▶ _Your assignment_: Each entry is to be restated word for word, with nothing omitted.

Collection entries
======

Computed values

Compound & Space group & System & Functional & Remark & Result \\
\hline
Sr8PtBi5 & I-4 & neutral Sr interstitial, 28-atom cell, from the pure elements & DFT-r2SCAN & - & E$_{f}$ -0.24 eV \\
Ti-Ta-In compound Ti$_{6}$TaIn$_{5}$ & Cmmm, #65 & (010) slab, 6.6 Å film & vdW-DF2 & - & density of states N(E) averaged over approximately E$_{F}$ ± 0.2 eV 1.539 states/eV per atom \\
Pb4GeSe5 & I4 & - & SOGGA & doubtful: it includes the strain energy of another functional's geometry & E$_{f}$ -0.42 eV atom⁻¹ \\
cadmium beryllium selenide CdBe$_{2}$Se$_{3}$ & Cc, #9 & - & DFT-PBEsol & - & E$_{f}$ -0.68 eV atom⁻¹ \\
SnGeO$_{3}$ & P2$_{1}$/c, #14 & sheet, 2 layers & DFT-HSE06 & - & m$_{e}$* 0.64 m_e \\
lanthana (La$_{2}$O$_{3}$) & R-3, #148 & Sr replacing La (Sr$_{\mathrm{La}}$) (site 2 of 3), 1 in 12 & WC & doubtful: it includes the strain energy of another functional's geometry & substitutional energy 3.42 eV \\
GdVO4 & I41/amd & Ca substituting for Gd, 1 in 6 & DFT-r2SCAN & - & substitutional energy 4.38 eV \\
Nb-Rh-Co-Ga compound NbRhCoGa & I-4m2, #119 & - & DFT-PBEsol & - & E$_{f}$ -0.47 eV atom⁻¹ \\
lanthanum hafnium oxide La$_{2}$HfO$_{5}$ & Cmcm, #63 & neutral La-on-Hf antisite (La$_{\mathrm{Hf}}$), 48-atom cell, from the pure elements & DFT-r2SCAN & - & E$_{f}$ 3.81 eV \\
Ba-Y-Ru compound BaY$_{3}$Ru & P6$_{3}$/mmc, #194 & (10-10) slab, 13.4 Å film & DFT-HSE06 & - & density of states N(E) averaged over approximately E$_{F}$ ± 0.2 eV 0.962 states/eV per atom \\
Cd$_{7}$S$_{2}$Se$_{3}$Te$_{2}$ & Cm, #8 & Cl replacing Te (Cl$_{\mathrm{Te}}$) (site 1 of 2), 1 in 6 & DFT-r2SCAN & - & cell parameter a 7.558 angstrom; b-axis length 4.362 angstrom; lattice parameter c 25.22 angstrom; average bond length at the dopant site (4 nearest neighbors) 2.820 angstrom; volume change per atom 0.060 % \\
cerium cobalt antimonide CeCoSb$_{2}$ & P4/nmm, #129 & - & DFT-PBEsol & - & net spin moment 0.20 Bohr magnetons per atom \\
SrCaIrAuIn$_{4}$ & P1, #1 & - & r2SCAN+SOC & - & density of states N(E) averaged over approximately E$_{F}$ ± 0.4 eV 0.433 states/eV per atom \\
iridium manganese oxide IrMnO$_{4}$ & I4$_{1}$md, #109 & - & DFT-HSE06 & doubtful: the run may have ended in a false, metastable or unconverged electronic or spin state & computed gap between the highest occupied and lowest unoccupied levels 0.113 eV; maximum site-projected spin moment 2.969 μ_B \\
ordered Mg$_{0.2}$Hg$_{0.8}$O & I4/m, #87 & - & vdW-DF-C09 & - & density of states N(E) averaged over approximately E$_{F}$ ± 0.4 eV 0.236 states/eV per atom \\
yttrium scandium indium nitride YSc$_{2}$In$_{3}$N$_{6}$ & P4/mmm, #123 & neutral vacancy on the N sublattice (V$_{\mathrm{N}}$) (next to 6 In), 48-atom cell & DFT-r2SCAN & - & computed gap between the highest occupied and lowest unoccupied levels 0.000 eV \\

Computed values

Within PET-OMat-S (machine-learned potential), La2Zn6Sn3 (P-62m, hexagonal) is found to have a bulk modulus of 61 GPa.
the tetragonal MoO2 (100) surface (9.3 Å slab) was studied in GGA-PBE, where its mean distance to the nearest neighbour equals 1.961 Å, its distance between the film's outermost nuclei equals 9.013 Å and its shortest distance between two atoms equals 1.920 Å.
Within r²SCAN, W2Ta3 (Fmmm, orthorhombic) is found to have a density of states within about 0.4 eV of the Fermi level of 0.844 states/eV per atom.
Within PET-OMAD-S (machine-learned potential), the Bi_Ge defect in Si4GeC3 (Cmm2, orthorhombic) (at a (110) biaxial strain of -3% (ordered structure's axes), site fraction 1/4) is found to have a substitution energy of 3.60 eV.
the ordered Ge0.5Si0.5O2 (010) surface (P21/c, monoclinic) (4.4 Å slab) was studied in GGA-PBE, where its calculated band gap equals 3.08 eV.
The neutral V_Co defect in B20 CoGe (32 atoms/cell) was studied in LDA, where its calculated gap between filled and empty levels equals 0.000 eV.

======

▶ _Your response_:
Computed values

Compound & Space group & System & Functional & Remark & Result \\
\hline
Sr8PtBi5 & I-4 & neutral Sr interstitial, 28-atom cell, from the pure elements & DFT-r2SCAN & - & E$_{f}$ -0.24 eV \\
Ti-Ta-In compound Ti$_{6}$TaIn$_{5}$ & Cmmm, #65 & (010) slab, 6.6 Å film & vdW-DF2 & - & density of states N(E) averaged over approximately E$_{F}$ ± 0.2 eV 1.539 states/eV per atom \\
Pb4GeSe5 & I4 & - & SOGGA & doubtful: it includes the strain energy of another functional's geometry & E$_{f}$ -0.42 eV atom⁻¹ \\
cadmium beryllium selenide CdBe$_{2}$Se$_{3}$ & Cc, #9 & - & DFT-PBEsol & - & E$_{f}$ -0.68 eV atom⁻¹ \\
SnGeO$_{3}$ & P2$_{1}$/c, #14 & sheet, 2 layers & DFT-HSE06 & - & m$_{e}$* 0.64 m_e \\
lanthana (La$_{2}$O$_{3}$) & R-3, #148 & Sr replacing La (Sr$_{\mathrm{La}}$) (site 2 of 3), 1 in 12 & WC & doubtful: it includes the strain energy of another functional's geometry & substitutional energy 3.42 eV \\
GdVO4 & I41/amd & Ca substituting for Gd, 1 in 6 & DFT-r2SCAN & - & substitutional energy 4.38 eV \\
Nb-Rh-Co-Ga compound NbRhCoGa & I-4m2, #119 & - & DFT-PBEsol & - & E$_{f}$ -0.47 eV atom⁻¹ \\
lanthanum hafnium oxide La$_{2}$HfO$_{5}$ & Cmcm, #63 & neutral La-on-Hf antisite (La$_{\mathrm{Hf}}$), 48-atom cell, from the pure elements & DFT-r2SCAN & - & E$_{f}$ 3.81 eV \\
Ba-Y-Ru compound BaY$_{3}$Ru & P6$_{3}$/mmc, #194 & (10-10) slab, 13.4 Å film & DFT-HSE06 & - & density of states N(E) averaged over approximately E$_{F}$ ± 0.2 eV 0.962 states/eV per atom \\
Cd$_{7}$S$_{2}$Se$_{3}$Te$_{2}$ & Cm, #8 & Cl replacing Te (Cl$_{\mathrm{Te}}$) (site 1 of 2), 1 in 6 & DFT-r2SCAN & - & cell parameter a 7.558 angstrom; b-axis length 4.362 angstrom; lattice parameter c 25.22 angstrom; average bond length at the dopant site (4 nearest neighbors) 2.820 angstrom; volume change per atom 0.060 % \\
cerium cobalt antimonide CeCoSb$_{2}$ & P4/nmm, #129 & - & DFT-PBEsol & - & net spin moment 0.20 Bohr magnetons per atom \\
SrCaIrAuIn$_{4}$ & P1, #1 & - & r2SCAN+SOC & - & density of states N(E) averaged over approximately E$_{F}$ ± 0.4 eV 0.433 states/eV per atom \\
iridium manganese oxide IrMnO$_{4}$ & I4$_{1}$md, #109 & - & DFT-HSE06 & doubtful: the run may have ended in a false, metastable or unconverged electronic or spin state & computed gap between the highest occupied and lowest unoccupied levels 0.113 eV; maximum site-projected spin moment 2.969 μ_B \\
ordered Mg$_{0.2}$Hg$_{0.8}$O & I4/m, #87 & - & vdW-DF-C09 & - & density of states N(E) averaged over approximately E$_{F}$ ± 0.4 eV 0.236 states/eV per atom \\
yttrium scandium indium nitride YSc$_{2}$In$_{3}$N$_{6}$ & P4/mmm, #123 & neutral vacancy on the N sublattice (V$_{\mathrm{N}}$) (next to 6 In), 48-atom cell & DFT-r2SCAN & - & computed gap between the highest occupied and lowest unoccupied levels 0.000 eV \\

Computed values

Within PET-OMat-S (machine-learned potential), La2Zn6Sn3 (P-62m, hexagonal) is found to have a bulk modulus of 61 GPa.
the tetragonal MoO2 (100) surface (9.3 Å slab) was studied in GGA-PBE, where its mean distance to the nearest neighbour equals 1.961 Å, its distance between the film's outermost nuclei equals 9.013 Å and its shortest distance between two atoms equals 1.920 Å.
Within r²SCAN, W2Ta3 (Fmmm, orthorhombic) is found to have a density of states within about 0.4 eV of the Fermi level of 0.844 states/eV per atom.
Within PET-OMAD-S (machine-learned potential), the Bi_Ge defect in Si4GeC3 (Cmm2, orthorhombic) (at a (110) biaxial strain of -3% (ordered structure's axes), site fraction 1/4) is found to have a substitution energy of 3.60 eV.
the ordered Ge0.5Si0.5O2 (010) surface (P21/c, monoclinic) (4.4 Å slab) was studied in GGA-PBE, where its calculated band gap equals 3.08 eV.
The neutral V_Co defect in B20 CoGe (32 atoms/cell) was studied in LDA, where its calculated gap between filled and empty levels equals 0.000 eV.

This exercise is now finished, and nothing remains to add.